Below this line is a set of entries; quote exactly the lines from the line that contains "dimensions) 0.01 eV" to the line that contains "dimensions) 0.34 eV", both lines included.

##### Data records

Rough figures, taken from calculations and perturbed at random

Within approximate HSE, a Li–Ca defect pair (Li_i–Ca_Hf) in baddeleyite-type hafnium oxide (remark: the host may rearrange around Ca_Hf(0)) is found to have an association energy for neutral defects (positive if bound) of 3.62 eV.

##########
##### Data records

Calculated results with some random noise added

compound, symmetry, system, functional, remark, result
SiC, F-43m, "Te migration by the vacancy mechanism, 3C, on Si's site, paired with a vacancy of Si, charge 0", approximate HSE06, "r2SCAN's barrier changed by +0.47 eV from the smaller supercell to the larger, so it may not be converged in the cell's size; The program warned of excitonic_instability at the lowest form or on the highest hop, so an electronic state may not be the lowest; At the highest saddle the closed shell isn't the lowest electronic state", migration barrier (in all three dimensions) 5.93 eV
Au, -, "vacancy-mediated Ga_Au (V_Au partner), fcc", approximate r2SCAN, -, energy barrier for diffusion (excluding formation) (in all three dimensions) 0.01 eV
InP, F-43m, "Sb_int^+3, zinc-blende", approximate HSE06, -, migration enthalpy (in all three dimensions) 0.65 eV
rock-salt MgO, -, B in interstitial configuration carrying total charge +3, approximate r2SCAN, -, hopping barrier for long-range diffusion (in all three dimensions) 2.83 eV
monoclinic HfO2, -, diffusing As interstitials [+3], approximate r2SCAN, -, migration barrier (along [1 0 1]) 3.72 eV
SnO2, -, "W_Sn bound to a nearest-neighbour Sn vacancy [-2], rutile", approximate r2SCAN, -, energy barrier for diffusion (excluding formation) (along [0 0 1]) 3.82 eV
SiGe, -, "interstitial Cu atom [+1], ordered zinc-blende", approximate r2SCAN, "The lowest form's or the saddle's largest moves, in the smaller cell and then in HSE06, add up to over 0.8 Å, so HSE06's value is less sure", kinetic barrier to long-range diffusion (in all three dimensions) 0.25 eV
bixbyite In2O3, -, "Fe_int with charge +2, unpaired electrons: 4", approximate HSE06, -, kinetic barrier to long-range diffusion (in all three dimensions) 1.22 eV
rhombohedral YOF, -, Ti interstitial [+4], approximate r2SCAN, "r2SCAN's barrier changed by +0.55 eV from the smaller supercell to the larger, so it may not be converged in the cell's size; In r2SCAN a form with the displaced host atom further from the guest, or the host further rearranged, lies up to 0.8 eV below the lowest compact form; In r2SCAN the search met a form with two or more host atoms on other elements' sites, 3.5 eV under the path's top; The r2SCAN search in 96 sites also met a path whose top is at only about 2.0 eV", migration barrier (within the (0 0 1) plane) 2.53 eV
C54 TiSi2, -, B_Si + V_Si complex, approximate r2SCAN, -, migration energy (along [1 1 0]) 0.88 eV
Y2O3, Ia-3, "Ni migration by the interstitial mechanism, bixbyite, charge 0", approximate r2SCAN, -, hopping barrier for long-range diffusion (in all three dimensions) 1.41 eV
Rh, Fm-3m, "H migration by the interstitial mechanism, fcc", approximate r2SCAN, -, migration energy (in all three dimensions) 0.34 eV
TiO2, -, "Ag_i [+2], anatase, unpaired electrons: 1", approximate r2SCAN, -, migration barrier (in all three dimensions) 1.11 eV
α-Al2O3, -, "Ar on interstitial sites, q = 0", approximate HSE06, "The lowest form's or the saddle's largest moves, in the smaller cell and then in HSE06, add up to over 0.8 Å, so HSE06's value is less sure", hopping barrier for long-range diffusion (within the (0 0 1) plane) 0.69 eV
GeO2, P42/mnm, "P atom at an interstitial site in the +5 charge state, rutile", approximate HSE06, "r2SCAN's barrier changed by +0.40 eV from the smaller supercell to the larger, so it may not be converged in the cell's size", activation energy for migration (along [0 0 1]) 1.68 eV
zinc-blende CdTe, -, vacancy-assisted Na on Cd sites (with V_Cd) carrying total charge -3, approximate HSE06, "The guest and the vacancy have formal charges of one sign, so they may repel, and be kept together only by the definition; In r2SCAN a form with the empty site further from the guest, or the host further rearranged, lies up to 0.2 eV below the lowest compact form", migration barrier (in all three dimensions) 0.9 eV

##########

Response area
Au, -, "vacancy-mediated Ga_Au (V_Au partner), fcc", approximate r2SCAN, -, energy barrier for diffusion (excluding formation) (in all three dimensions) 0.01 eV
InP, F-43m, "Sb_int^+3, zinc-blende", approximate HSE06, -, migration enthalpy (in all three dimensions) 0.65 eV
rock-salt MgO, -, B in interstitial configuration carrying total charge +3, approximate r2SCAN, -, hopping barrier for long-range diffusion (in all three dimensions) 2.83 eV
monoclinic HfO2, -, diffusing As interstitials [+3], approximate r2SCAN, -, migration barrier (along [1 0 1]) 3.72 eV
SnO2, -, "W_Sn bound to a nearest-neighbour Sn vacancy [-2], rutile", approximate r2SCAN, -, energy barrier for diffusion (excluding formation) (along [0 0 1]) 3.82 eV
SiGe, -, "interstitial Cu atom [+1], ordered zinc-blende", approximate r2SCAN, "The lowest form's or the saddle's largest moves, in the smaller cell and then in HSE06, add up to over 0.8 Å, so HSE06's value is less sure", kinetic barrier to long-range diffusion (in all three dimensions) 0.25 eV
bixbyite In2O3, -, "Fe_int with charge +2, unpaired electrons: 4", approximate HSE06, -, kinetic barrier to long-range diffusion (in all three dimensions) 1.22 eV
rhombohedral YOF, -, Ti interstitial [+4], approximate r2SCAN, "r2SCAN's barrier changed by +0.55 eV from the smaller supercell to the larger, so it may not be converged in the cell's size; In r2SCAN a form with the displaced host atom further from the guest, or the host further rearranged, lies up to 0.8 eV below the lowest compact form; In r2SCAN the search met a form with two or more host atoms on other elements' sites, 3.5 eV under the path's top; The r2SCAN search in 96 sites also met a path whose top is at only about 2.0 eV", migration barrier (within the (0 0 1) plane) 2.53 eV
C54 TiSi2, -, B_Si + V_Si complex, approximate r2SCAN, -, migration energy (along [1 1 0]) 0.88 eV
Y2O3, Ia-3, "Ni migration by the interstitial mechanism, bixbyite, charge 0", approximate r2SCAN, -, hopping barrier for long-range diffusion (in all three dimensions) 1.41 eV
Rh, Fm-3m, "H migration by the interstitial mechanism, fcc", approximate r2SCAN, -, migration energy (in all three dimensions) 0.34 eV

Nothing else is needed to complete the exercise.